Would you show every line from the records that holds "Surrogate"?

(DATA SECTION)

## monoclinic SrGaY2Se4 [P2/m]
ML-r2SCAN+rVV10 results
cohesive energy: 4.87 eV/atom

## tetragonal La2AuGa [P4/mmm]
ML-DFT-r2SCAN results
cohesive energy: 4.26 eV/atom

## cubic Sr3BeSe4 [P-43m]
ML-r2SCAN+rVV10 results
cohesive energy: 4.26 eV/atom

## rhombohedral GaSiSe [R3m]
ML-DFT-r2SCAN results
cohesive energy: 3.77 eV/atom

## monoclinic C10H8Ag3BrN2O4W2 [C2/c]
ML-r2SCAN+rVV10 results
cohesive energy: 5.20 eV/atom

## monoclinic PdTeO4 [P2_1/c]
ML-DFT-r2SCAN results
cohesive energy: 3.71 eV/atom

## trigonal LiSbTeSe [P3m1]
ML-r2SCAN+rVV10 results
cohesive energy: 2.97 eV/atom

## cubic V3Al3C [Fd-3m]
ML-DFT-r2SCAN results
cohesive energy: 5.05 eV/atom

## YTa2 [Cmcm]
ML-DFT-r2SCAN results
cohesive energy: 6.48 eV/atom

## monoclinic Pd8Pt2Bi [C2/m]
ML-DFT-r2SCAN results
cohesive energy: 4.33 eV/atom

## orthorhombic Cs2ZnOF2 [Immm]
ML-DFT-r2SCAN results
cohesive energy: 3.54 eV/atom

## orthorhombic Bi3SbO6 [Cmc2_1]
ML-DFT-r2SCAN results
cohesive energy: 3.89 eV/atom

## triclinic Zn8GaO7P16 [P1]
ML-DFT-r2SCAN results
cohesive energy: 3.54 eV/atom

## monoclinic Zr9Ba10 [P2/m]
ML-DFT-r2SCAN results
cohesive energy: 3.57 eV/atom

## TaMo7Ge4Si12 [I4/mmm]
ML-DFT-r2SCAN results
cohesive energy: 5.29 eV/atom

## rhombohedral LaGaGe3O9 [R-3]
ML-DFT-r2SCAN results
cohesive energy: 5.38 eV/atom

## Y2IrPt3Ga2 [P3m1]
ML-DFT-r2SCAN results
cohesive energy: 5.81 eV/atom

## tetragonal Ti10HgGeBa4 [I422]
ML-DFT-r2SCAN results
cohesive energy: 3.75 eV/atom

## tetragonal Au2TaH [P4/nmm]
ML-DFT-r2SCAN results
cohesive energy: 4.42 eV/atom

## tetragonal Hf2GeSb3 [P-4m2]
ML-DFT-r2SCAN results
cohesive energy: 4.50 eV/atom

## cubic Ni2NbAl [F-43m]
ML-DFT-r2SCAN results
cohesive energy: 5.26 eV/atom

## rhombohedral Zr2V2C3 [R-3m]
ML-DFT-r2SCAN results
cohesive energy: 6.97 eV/atom

## tetragonal SrGaGe [I4/mmm]
ML-DFT-r2SCAN results
cohesive energy: 3.36 eV/atom

## orthorhombic BiAg2O4 [Fddd]
ML-DFT-r2SCAN results
cohesive energy: 3.27 eV/atom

Estimates, from a fitted model

# ML-estimated band gap [eV]; ML-estimated thermal conductivity [W/(m K)]; ML-estimated formation enthalpy [eV per atom]; ML-estimated melting temperature [K]; ML-estimated bulk modulus [GPa]
Sm2BaO4: 4.72 1.91 -3.56 2338 110
BiCoB5O10: 3.26 3.60 -2.32 1281 145
Li3Ta0.1P0.9S4: 3.28 2.35 -1.11 1032 30.6
Ce2Ni12C4O17: 1.79 4.63 -1.49 1608 157
Rb2CrCu2S4: 1.38 1.12 -0.92 1240 30.5
Lu0.8Tm0.2VO4: 3.68 6.3 -3.14 2000 143
Rb3Tb2DyS6: 3.60 1.96 -2.12 1820 46.3
NAl0.97Ga0.03O14: 3.72 1.87 -0.40 359 14.7
CdN4: 4.12 2.60 0.56 583 37.7
Sn3SeS2Cl6: 2.43 0.88 -0.87 542 18.7
IrP3O9: 3.44 5.4 -2.00 1016 31.4
KLiO: 4.05 3.04 -1.64 1079 40.6
Sr2TaGdO6 (space group P21/c): 4.64 2.42 -3.46 2599 143
SrReH9: 3.73 2.23 -0.22 671 26.5
MgNb4O11 (space group No. 182): 3.61 2.56 -2.92 1769 172
HoAl2I0.4Br0.6O4: 5.31 3.16 -3.28 1962 105
Na2P2Se7 (space group No. 15): 2.11 1.12 -0.50 676 17.5
YNdO3: 5.39 2.53 -3.84 2451 149
Ba3Au2(SeBr4)2: 2.17 0.369 -1.44 825 21.7
Tl2Ge3(SbS5)2: 2.15 0.80 -0.40 825 21.2
Ca8Tm12Al10O41: 6.39 3.20 -3.68 2133 172
Li3SrMnN2.88Ge0.12: 1.19 3.48 -0.71 1344 75
Ga4GeTe7: 1.09 1.21 -0.43 962 29.2
CsLiMo0.92Ba0.08O4 (space group No. 216): 4.11 1.37 -2.28 1090 25.5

# Surrogate-model predictions for possibly hypothetical materials (not calculations)

Q: What does ML-DFT-HSE06 give for Ca4Cr6Co3Ni4Pd3 (Pm)?
A: The estimated VBM–CBM gap is 0.00 eV.

Q: What does ML-r²SCAN+rVV10 give for the (201) CsCrPuS3 surface (Cmcm)?
A: The WF is 3.26 eV.

Q: What does ML-DFT-r2SCAN give for C13H18BrNO (P21) (remark: without LO-TO splitting)?
A: The highest phonon wavenumber at q = 0 (without LO–TO splitting) is 3202 cm-1.

Task: estimate the ML-r²SCAN on a learned potential's paths result for diffusion of interstitial Pt in Mg3Pt4Al (P4/mmm) (path: the easiest).
Answer: activation barrier for hopping 0.36 eV

Task: estimate the ML-DFT-r2SCAN result for a-W13Si63B24 (remark: a learned potential made the glass).
Answer: formation energy E_f 0.28 eV/atom

Task: estimate the ML-DFT-r2SCAN result for amorphous Si55B39Y6 oxide (remark: a learned potential made the glass).
Answer: DC dielectric constant 4.28

Task: estimate the ML-DFT-r2SCAN result for Al and Sc on each other's sites in Y2ScAl3In6O18 (Pnma) (charge: 0).
Answer: close anti-site pair energy 0.89 eV

Task: estimate the ML-DFT-r2SCAN result for Ru and Ge on each other's sites in U3Ru2Ge3 (Cmcm) (charge: 0).
Answer: close anti-site pair energy 1.32 eV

Task: estimate the ML-r²SCAN result for the a-SiO$_{2}$/a-HfO$_{2}$ heterostructure with a ternary oxide interlayer of 50 cation% Pa and 50 cation% La (remark: a learned potential made the glass; this method failed a lab check; the HfO2 is largely crystalline).
Answer: threshold voltage shift ΔV$_{th}$ -0.348 V

Q: What does ML-r²SCAN give for the a-SiO$_{2}$/a-HfO$_{2}$ heterostructure with a ternary oxide interlayer of 75 cation% P and 25 cation% Ti (remark: a learned potential made the glass; this method failed a lab check; the HfO2 is largely crystalline)?
A: The threshold voltage shift ΔV$_{th}$ is -0.424 V.

Task: estimate the ML-r²SCAN result for amorphous SiO2/HfO2 with an oxide layer of Pm, at 3.6×10¹⁴ cations/cm² (remark: a learned potential made the glass; this method failed a lab check; the HfO2 is largely crystalline).
Answer: threshold voltage shift ΔV$_{th}$ -0.546 V

Task: estimate the ML-r²SCAN result for the a-SiO$_{2}$/a-HfO$_{2}$ heterostructure with a ternary oxide interlayer of 75 cation% Zr and 25 cation% Al (remark: a learned potential made the glass; this method failed a lab check; the HfO2 is largely crystalline).
Answer: threshold voltage shift ΔV$_{th}$ -0.028 V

# Learned estimates of DFT results for real and hypothetical materials (not simulated directly)

[ML-r²SCAN+rVV10] Cd(0001)/fluorite-type CdF2(110) interface (remark: this method failed a lab check): ideal work of separation = 0.83 J/m²
[an ML model of the study of a defect (r²SCAN, against HSE06's band edges, with one trapped carrier's self-interaction removed)] cubic O7 Sc2 Si2 [#227], Na in an interstitial position (Na_i) (remark: further charges may be stable): defect formation energy E_f (EF at midgap, most favorable chemical potentials) = 4.26 eV
[ML-r²SCAN+rVV10] hexagonal La(0001) on a MgCu2(111) substrate (remark: this method failed a lab check): ideal work of separation = 2.67 J/m²
[ML-r²SCAN] ZrMoGa3 [Pmma]: E_form = -0.40 eV atom⁻¹
[ML-HSE06 with spin–orbit coupling] In0.6875Al0.0625Ga0.25P/In0.3125Al0.25Ga0.4375P interface, pseudomorphic on GaAs(001) (remark: this method failed a lab check): conduction band lineup (In0.3125Al0.25Ga0.4375P measured from In0.6875Al0.0625Ga0.25P) = 0.17 eV
[ML-r²SCAN] triclinic Ag2 Bi2 Li4 Mg3 P12 [#1]: bulk modulus B = 44.3 GPa
[ML-r²SCAN] tetragonal ordered Ta0.25Nb0.75Ru [#123]: plasma energy ħω_p = 5.07 eV
[ML-r²SCAN+U] KNi2AlO6 [P63/m], at 300 K: lattice thermal conductivity without isotope scattering = 29.0 W m⁻¹ K⁻¹
[ML-r²SCAN] orthorhombic intermetallic ScTcGa [#74], (011) slab: E_vac − EF = 3.43 eV
[ML-r²SCAN] cubic intermetallic SrY12Ni6 [#204]: plasma energy ħω_p = 1.54 eV
[ML-r²SCAN] AuTl–SiO2 interface (remark: a learned potential made the glass; this method failed a lab check): effective metal work function = 3.75 eV
[ML-r²SCAN] orthorhombic magnesium nickel hydride (MgNi2H3) [#64]: rigidity modulus = 59 GPa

Surrogate-model predictions for materials that may not exist:

Br₂Ge₁₄H₁₃NO₂S (P-1, No. 2) by ML-r²SCAN+SOC => conduction-band spin splitting 0.0 meV
(111) Ir₂PZn surface (Fm-3m, No. 225) by ML-r²SCAN => half the trace of the surface stress tensor (tensile positive) 2.84 N/m
Zr4Zn6Ag9Pd3C2O20 (Pmm2) by ML-r²SCAN => zero-point energy correction 58.7 meV per atom
HfC(100)/Na₂O(110) stack, fit 4 by ML-r²SCAN+rVV10 with HSE06 band edges (remark: this method failed a lab check) => Schottky barrier Φp 3.12 eV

(End DATA SECTION)

**EXPECTED OUTPUT:**
# Surrogate-model predictions for possibly hypothetical materials (not calculations)
Surrogate-model predictions for materials that may not exist:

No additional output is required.